(TRY IT) Exactly as written, output each of the entries below.

(SUPPLIED DATA)
******************************

Y 1.509 4.989 18.476
Y 3.098 11.047 18.555
Pt 9.035 7.004 19.139
Pt 5.167 0.574 19.221
Cu 8.293 4.621 19.27
Cu 6.009 10.622 19.326
Y 4.941 3.309 19.651

A (211) slab (16 Cu, 40 Pt and 24 Y atoms), relaxed in r2SCAN with the first 34 atoms held:
80
Lattice="10.3245 0 0 -2.9869 11.9971 0 0 0 26.342" pbc="T T F"
Pt 2.175 4.397 11.048
Y 7.338 4.397 11.048
Y -0.121 6.444 10.971
Y 4.472 2.35 11.124
Pt 2.58 11.415 11.253
Pt 4.693 5.571 11.456
Pt 7.226 7.288 11.458
Y 4.295 8.677 11.555
Cu 6.89 9.756 12.075
Cu 2.475 6.657 12.15
Pt 1.54 2.073 12.488
Pt 1.317 8.921 12.498
Y -0.065 11.495 12.493
Pt 5.098 11.495 12.493
Cu 0.383 4.336 12.835
Cu 6.292 1.237 12.911
Y 8.887 2.317 13.431
Pt 5.955 3.705 13.527
Pt 8.489 5.422 13.53
Pt -2.71 11.575 13.733
Pt 0.682 6.596 13.938
Y 5.844 6.596 13.938
Y -1.614 8.643 13.862
Y 2.978 4.549 14.014
Pt 4.074 1.617 14.143
Pt 3.199 7.77 14.346
Pt 5.733 9.487 14.349
Y 2.801 10.875 14.445
Cu 0.981 8.856 15.041
Cu 5.397 11.955 14.965
Y 1.429 1.697 15.383
Pt 6.591 1.697 15.383
Pt 0.046 4.271 15.378
Pt -0.176 11.119 15.389
Y -1.68 10.296 7.849
Pt 1.017 1.166 7.922
Pt 6.095 11.526 7.991
Y 8.734 2.364 8.085
Pt 3.65 2.148 8.246
Y 1.359 4.308 8.293
Pt 0.473 6.996 8.296
Y 5.815 0.307 8.443
Pt 6.122 3.173 8.735
Pt 8.754 5.132 8.722
Pt 4.099 8.971 8.679
Y 5.762 6.605 8.828
Cu -1.855 7.627 8.944
Cu 4.026 4.443 9.153
Pt 6.655 9.282 9.549
Pt 0.049 11.769 9.461
Pt 2.884 6.672 9.571
Y 1.412 9.289 9.638
Cu 1.933 2.071 10.027
Cu 4.759 10.981 9.999
Y -0.044 0.219 10.567
Pt 7.503 1.476 10.635
Pt -0.343 3.184 10.621
Pt -1.21 9.354 10.82
Cu -1.194 6.579 15.654
Cu 4.758 3.433 15.762
Pt 4.339 5.909 16.341
Pt 7.042 7.906 16.305
Y 7.411 4.453 16.418
Pt 9.067 1.806 16.558
Y 7.352 10.814 16.72
Y 1.408 6.618 16.858
Y 4.411 8.673 16.926
Pt -0.702 8.783 16.882
Pt 2.521 3.918 17.032
Pt 1.847 10.062 17.082
Pt 4.112 11.593 17.079
Y 4.348 0.999 17.307
Pt 1.429 0.985 17.978
Cu 6.992 2.061 18.032
Pt 5.135 3.711 18.138
Pt -1.174 6.081 18.05
Cu -0.385 10.834 18.228
Y 0.064 3.546 18.296
Cu 7.933 8.29 18.632
Cu 3.528 5.62 18.701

******************************

(OUTPUT FOR THIS TASK)
Y 1.509 4.989 18.476
Y 3.098 11.047 18.555
Pt 9.035 7.004 19.139
Pt 5.167 0.574 19.221
Cu 8.293 4.621 19.27
Cu 6.009 10.622 19.326
Y 4.941 3.309 19.651

A (211) slab (16 Cu, 40 Pt and 24 Y atoms), relaxed in r2SCAN with the first 34 atoms held:
80
Lattice="10.3245 0 0 -2.9869 11.9971 0 0 0 26.342" pbc="T T F"
Pt 2.175 4.397 11.048
Y 7.338 4.397 11.048
Y -0.121 6.444 10.971
Y 4.472 2.35 11.124
Pt 2.58 11.415 11.253
Pt 4.693 5.571 11.456
Pt 7.226 7.288 11.458
Y 4.295 8.677 11.555
Cu 6.89 9.756 12.075
Cu 2.475 6.657 12.15
Pt 1.54 2.073 12.488
Pt 1.317 8.921 12.498
Y -0.065 11.495 12.493
Pt 5.098 11.495 12.493
Cu 0.383 4.336 12.835
Cu 6.292 1.237 12.911
Y 8.887 2.317 13.431
Pt 5.955 3.705 13.527
Pt 8.489 5.422 13.53
Pt -2.71 11.575 13.733
Pt 0.682 6.596 13.938
Y 5.844 6.596 13.938
Y -1.614 8.643 13.862
Y 2.978 4.549 14.014
Pt 4.074 1.617 14.143
Pt 3.199 7.77 14.346
Pt 5.733 9.487 14.349
Y 2.801 10.875 14.445
Cu 0.981 8.856 15.041
Cu 5.397 11.955 14.965
Y 1.429 1.697 15.383
Pt 6.591 1.697 15.383
Pt 0.046 4.271 15.378
Pt -0.176 11.119 15.389
Y -1.68 10.296 7.849
Pt 1.017 1.166 7.922
Pt 6.095 11.526 7.991
Y 8.734 2.364 8.085
Pt 3.65 2.148 8.246
Y 1.359 4.308 8.293
Pt 0.473 6.996 8.296
Y 5.815 0.307 8.443
Pt 6.122 3.173 8.735
Pt 8.754 5.132 8.722
Pt 4.099 8.971 8.679
Y 5.762 6.605 8.828
Cu -1.855 7.627 8.944
Cu 4.026 4.443 9.153
Pt 6.655 9.282 9.549
Pt 0.049 11.769 9.461
Pt 2.884 6.672 9.571
Y 1.412 9.289 9.638
Cu 1.933 2.071 10.027
Cu 4.759 10.981 9.999
Y -0.044 0.219 10.567
Pt 7.503 1.476 10.635
Pt -0.343 3.184 10.621
Pt -1.21 9.354 10.82
Cu -1.194 6.579 15.654
Cu 4.758 3.433 15.762
Pt 4.339 5.909 16.341
Pt 7.042 7.906 16.305
Y 7.411 4.453 16.418
Pt 9.067 1.806 16.558
Y 7.352 10.814 16.72
Y 1.408 6.618 16.858
Y 4.411 8.673 16.926
Pt -0.702 8.783 16.882
Pt 2.521 3.918 17.032
Pt 1.847 10.062 17.082
Pt 4.112 11.593 17.079
Y 4.348 0.999 17.307
Pt 1.429 0.985 17.978
Cu 6.992 2.061 18.032
Pt 5.135 3.711 18.138
Pt -1.174 6.081 18.05
Cu -0.385 10.834 18.228
Y 0.064 3.546 18.296
Cu 7.933 8.29 18.632
Cu 3.528 5.62 18.701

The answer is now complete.